ACTIVITY: In the entries below, find the line with "Pt (001)/BeO (101̄0)" and the line with "Q: What does". Print those two and everything between them exactly, and nothing else.
=== ENTRIES PROVIDED ===
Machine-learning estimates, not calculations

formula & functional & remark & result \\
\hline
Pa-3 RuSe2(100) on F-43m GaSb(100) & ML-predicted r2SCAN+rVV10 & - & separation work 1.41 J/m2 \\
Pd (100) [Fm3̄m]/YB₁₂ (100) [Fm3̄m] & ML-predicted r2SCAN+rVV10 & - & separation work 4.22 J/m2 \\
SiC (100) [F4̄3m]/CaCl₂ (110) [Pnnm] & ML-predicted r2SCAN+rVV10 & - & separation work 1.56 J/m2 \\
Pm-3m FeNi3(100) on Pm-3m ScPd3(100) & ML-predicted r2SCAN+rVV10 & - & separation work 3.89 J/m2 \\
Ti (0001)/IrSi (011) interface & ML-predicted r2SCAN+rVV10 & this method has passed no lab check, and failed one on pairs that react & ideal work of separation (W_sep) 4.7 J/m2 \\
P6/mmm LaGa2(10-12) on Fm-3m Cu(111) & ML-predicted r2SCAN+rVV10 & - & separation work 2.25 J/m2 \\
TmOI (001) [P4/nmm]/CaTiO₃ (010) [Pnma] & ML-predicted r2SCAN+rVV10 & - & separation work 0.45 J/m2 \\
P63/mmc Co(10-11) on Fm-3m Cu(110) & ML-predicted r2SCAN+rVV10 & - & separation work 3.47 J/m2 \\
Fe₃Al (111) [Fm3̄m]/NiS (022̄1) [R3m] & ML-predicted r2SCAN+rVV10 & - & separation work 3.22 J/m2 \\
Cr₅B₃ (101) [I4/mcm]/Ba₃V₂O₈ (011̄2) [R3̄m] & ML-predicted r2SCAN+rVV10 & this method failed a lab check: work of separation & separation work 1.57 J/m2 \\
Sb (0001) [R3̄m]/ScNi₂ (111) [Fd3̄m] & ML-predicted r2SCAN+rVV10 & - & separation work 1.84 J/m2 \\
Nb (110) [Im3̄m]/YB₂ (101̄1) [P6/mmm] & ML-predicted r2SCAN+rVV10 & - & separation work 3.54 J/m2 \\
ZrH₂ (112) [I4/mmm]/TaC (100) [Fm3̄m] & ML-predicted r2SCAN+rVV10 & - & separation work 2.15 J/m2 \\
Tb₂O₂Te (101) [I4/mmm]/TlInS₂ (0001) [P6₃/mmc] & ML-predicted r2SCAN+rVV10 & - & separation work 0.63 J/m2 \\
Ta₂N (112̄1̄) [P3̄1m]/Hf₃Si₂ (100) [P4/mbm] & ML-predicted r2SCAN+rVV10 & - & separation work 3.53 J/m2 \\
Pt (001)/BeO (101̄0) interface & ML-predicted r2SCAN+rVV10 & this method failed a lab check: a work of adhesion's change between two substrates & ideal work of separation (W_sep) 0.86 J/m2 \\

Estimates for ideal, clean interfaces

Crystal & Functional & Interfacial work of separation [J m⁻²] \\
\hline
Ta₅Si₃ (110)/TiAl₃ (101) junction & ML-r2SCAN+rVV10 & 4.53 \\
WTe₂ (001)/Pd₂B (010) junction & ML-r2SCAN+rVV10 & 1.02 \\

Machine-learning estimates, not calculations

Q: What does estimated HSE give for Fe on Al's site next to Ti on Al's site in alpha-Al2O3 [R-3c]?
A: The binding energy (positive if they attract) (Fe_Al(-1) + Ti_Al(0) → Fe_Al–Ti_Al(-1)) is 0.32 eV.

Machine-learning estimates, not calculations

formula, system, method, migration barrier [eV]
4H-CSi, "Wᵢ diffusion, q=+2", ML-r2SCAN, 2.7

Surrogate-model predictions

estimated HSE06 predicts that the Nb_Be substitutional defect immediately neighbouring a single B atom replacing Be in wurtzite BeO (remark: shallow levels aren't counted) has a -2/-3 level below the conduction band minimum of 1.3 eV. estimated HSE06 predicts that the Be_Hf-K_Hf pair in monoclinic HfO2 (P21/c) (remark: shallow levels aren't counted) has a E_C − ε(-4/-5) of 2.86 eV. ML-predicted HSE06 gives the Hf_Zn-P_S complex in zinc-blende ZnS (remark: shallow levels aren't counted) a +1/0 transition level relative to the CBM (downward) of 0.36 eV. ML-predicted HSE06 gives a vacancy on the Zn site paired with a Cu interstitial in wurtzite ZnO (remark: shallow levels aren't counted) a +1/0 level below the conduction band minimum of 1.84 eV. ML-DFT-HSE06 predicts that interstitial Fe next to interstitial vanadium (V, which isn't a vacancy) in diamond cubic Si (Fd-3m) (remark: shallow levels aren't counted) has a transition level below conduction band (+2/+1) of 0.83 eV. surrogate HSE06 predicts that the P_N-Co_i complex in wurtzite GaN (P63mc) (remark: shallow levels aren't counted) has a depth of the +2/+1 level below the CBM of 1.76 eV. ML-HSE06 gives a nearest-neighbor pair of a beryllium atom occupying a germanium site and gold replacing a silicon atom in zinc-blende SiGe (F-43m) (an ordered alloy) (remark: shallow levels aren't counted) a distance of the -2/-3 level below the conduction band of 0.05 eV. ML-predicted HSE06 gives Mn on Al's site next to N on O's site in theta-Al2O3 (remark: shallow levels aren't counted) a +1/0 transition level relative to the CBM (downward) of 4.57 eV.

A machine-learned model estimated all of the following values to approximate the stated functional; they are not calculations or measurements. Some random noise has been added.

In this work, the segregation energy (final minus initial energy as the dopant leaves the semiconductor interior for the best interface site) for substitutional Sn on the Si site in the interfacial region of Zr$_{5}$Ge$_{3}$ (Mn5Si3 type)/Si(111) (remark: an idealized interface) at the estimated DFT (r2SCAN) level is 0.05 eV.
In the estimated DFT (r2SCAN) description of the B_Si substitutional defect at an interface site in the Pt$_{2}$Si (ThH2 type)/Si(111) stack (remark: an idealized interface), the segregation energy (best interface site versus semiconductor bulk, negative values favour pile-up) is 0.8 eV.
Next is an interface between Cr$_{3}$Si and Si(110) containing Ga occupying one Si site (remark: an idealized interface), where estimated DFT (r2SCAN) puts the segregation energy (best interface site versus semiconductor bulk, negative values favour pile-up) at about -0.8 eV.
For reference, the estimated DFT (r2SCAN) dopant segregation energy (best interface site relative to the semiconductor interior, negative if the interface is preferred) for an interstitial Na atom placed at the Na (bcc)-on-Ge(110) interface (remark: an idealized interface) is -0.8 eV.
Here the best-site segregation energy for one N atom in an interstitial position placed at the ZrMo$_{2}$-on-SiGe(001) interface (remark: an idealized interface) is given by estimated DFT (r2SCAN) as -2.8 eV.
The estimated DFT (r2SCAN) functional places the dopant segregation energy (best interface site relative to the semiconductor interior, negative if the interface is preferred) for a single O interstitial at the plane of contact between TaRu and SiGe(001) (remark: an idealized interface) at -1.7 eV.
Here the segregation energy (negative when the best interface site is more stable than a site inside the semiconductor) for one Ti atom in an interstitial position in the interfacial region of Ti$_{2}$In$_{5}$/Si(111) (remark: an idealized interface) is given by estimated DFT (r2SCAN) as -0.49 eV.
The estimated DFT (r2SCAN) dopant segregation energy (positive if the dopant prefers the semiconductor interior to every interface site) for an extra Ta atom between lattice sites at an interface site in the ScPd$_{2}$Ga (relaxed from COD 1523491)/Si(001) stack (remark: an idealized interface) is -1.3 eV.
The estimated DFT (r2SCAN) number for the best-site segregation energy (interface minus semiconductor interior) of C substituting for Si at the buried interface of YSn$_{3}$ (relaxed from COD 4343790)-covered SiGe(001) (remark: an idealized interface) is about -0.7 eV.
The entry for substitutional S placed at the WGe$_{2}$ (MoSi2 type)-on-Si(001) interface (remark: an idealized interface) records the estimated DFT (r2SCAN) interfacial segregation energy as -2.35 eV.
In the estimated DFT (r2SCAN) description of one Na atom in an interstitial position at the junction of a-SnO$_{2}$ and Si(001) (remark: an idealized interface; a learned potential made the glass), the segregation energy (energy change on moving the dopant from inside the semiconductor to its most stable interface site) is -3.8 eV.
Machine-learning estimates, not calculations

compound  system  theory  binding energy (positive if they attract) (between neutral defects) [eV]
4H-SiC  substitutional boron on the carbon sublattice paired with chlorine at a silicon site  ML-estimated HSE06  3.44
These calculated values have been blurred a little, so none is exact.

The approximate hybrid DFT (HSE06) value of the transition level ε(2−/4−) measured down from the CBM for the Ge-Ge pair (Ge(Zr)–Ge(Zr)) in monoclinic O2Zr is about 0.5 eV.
===
=== ENTRIES PROVIDED ===
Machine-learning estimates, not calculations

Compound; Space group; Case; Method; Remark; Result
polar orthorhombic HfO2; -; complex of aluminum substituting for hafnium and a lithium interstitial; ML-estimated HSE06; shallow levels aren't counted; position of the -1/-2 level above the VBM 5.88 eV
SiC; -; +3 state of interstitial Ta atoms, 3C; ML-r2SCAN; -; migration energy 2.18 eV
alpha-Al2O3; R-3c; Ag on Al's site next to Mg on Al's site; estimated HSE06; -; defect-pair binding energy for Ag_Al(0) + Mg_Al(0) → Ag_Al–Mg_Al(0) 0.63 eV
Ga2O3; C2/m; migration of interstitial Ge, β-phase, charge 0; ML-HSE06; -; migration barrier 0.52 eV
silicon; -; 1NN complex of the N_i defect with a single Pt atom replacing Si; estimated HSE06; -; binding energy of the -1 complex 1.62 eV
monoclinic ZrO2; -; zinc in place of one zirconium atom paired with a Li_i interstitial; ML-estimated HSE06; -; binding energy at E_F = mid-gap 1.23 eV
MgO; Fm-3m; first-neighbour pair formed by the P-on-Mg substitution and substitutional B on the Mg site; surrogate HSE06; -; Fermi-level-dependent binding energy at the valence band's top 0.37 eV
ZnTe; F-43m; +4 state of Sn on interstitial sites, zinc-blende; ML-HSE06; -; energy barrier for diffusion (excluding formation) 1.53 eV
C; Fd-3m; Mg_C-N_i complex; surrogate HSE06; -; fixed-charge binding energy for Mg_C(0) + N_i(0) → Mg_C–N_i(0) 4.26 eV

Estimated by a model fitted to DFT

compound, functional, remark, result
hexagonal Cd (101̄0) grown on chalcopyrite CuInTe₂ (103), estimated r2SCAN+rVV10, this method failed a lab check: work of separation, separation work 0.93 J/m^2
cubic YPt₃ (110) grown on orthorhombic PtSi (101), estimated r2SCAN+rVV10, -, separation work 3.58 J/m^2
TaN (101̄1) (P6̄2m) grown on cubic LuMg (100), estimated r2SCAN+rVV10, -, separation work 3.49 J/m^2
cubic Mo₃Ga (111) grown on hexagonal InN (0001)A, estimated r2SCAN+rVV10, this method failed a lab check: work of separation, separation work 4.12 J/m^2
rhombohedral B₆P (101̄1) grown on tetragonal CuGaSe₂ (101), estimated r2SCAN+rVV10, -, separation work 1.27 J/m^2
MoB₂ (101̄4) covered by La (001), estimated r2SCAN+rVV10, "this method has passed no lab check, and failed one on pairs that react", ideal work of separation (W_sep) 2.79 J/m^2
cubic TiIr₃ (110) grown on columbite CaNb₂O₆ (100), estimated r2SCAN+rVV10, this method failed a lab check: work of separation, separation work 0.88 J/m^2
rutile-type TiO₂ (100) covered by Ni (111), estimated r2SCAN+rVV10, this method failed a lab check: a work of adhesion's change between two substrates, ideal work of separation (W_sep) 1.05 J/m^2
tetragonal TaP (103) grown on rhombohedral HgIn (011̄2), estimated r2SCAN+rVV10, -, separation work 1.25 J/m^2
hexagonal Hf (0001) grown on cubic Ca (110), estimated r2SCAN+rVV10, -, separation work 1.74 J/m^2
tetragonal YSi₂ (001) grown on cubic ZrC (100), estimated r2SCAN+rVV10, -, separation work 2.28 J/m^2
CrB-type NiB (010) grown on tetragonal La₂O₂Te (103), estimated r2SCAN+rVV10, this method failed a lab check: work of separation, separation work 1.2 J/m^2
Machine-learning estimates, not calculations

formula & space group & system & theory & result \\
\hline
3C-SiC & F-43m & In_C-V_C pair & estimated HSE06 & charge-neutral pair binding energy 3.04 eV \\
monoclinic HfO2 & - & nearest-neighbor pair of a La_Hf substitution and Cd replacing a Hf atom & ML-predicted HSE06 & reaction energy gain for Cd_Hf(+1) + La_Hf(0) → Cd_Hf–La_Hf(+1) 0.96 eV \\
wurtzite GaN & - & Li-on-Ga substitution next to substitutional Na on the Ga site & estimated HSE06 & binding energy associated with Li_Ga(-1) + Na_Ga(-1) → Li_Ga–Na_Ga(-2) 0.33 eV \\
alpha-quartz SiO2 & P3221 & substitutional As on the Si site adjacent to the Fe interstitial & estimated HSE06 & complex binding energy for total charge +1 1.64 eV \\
===
=== ENTRIES PROVIDED ===
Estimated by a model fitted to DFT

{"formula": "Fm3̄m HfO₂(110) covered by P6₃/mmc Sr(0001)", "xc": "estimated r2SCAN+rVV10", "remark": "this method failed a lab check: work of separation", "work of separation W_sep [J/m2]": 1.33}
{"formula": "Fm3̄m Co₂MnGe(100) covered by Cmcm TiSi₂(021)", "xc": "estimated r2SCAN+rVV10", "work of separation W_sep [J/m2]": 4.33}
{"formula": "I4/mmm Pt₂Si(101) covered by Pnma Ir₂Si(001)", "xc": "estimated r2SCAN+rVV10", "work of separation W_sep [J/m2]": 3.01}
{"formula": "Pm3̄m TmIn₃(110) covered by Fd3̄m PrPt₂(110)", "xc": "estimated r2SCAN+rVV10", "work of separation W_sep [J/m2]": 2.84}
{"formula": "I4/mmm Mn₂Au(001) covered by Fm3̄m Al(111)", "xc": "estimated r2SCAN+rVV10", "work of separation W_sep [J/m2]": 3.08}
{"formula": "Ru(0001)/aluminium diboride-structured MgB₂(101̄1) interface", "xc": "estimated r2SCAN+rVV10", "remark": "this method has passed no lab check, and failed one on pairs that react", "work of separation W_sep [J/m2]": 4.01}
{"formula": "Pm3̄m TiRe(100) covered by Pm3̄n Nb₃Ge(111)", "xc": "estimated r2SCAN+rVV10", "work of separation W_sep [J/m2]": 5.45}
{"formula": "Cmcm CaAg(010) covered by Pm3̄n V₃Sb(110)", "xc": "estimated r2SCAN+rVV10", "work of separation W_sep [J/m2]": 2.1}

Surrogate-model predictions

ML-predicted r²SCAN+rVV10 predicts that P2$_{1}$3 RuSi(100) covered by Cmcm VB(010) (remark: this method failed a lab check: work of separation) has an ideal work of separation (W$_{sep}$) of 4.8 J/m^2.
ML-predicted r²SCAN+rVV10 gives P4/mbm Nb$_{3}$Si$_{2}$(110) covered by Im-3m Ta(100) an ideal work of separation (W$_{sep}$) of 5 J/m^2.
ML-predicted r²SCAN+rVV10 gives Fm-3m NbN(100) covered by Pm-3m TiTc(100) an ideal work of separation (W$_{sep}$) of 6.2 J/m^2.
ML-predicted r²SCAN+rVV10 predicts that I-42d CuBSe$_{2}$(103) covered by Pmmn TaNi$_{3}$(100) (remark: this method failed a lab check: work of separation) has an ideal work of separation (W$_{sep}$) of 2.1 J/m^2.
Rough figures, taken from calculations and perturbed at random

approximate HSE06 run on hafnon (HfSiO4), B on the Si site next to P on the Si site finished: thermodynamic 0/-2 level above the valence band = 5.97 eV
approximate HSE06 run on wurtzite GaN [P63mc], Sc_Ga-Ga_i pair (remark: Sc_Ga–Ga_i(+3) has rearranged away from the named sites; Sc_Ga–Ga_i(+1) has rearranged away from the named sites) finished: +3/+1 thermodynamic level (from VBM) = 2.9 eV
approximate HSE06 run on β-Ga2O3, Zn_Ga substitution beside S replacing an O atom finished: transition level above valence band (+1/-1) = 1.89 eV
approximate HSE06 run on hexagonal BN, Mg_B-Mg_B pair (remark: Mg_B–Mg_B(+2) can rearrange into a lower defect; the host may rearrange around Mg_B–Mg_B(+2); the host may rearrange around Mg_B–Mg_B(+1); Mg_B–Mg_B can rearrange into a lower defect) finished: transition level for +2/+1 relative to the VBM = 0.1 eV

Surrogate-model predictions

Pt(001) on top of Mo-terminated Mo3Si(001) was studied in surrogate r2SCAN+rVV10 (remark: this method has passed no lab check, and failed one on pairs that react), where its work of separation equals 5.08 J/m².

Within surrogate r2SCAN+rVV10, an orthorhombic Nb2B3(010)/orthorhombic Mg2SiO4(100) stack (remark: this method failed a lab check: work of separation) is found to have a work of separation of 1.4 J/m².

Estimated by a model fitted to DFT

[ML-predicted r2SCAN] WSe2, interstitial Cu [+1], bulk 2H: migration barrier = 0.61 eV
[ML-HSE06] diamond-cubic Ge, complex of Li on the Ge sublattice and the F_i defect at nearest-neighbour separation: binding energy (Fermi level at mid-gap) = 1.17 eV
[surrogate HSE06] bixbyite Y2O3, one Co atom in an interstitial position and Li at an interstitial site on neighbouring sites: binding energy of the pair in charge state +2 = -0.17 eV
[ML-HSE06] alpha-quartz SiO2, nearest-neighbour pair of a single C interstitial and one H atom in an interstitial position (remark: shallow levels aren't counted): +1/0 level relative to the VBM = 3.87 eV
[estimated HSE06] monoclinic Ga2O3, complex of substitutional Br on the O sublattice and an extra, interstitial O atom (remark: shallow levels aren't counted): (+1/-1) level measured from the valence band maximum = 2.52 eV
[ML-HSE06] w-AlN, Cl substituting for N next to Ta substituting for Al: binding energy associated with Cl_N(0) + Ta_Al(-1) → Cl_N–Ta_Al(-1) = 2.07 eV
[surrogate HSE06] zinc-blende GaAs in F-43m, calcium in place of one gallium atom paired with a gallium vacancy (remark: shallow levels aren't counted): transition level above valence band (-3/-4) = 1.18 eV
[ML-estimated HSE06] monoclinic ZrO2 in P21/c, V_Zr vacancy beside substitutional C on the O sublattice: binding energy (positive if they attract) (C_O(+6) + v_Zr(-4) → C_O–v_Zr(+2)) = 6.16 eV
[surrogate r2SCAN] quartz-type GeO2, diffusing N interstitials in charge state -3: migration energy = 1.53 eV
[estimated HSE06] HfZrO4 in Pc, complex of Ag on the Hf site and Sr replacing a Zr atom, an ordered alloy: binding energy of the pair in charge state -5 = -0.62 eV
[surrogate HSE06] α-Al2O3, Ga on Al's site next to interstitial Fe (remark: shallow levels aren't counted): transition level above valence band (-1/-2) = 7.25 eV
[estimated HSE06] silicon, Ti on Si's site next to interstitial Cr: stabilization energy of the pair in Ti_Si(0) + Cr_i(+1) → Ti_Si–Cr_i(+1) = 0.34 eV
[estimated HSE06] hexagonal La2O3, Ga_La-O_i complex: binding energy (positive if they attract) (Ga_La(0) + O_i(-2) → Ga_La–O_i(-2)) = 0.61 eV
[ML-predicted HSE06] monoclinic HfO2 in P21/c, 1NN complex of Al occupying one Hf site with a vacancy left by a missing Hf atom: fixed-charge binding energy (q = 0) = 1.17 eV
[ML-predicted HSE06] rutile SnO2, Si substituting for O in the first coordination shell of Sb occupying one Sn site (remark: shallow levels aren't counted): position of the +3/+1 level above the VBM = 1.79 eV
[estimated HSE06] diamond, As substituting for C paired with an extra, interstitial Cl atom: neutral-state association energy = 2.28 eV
===
TASK RESPONSE:
Pt (001)/BeO (101̄0) interface & ML-predicted r2SCAN+rVV10 & this method failed a lab check: a work of adhesion's change between two substrates & ideal work of separation (W_sep) 0.86 J/m2 \\

Estimates for ideal, clean interfaces

Crystal & Functional & Interfacial work of separation [J m⁻²] \\
\hline
Ta₅Si₃ (110)/TiAl₃ (101) junction & ML-r2SCAN+rVV10 & 4.53 \\
WTe₂ (001)/Pd₂B (010) junction & ML-r2SCAN+rVV10 & 1.02 \\

Machine-learning estimates, not calculations

Q: What does estimated HSE give for Fe on Al's site next to Ti on Al's site in alpha-Al2O3 [R-3c]?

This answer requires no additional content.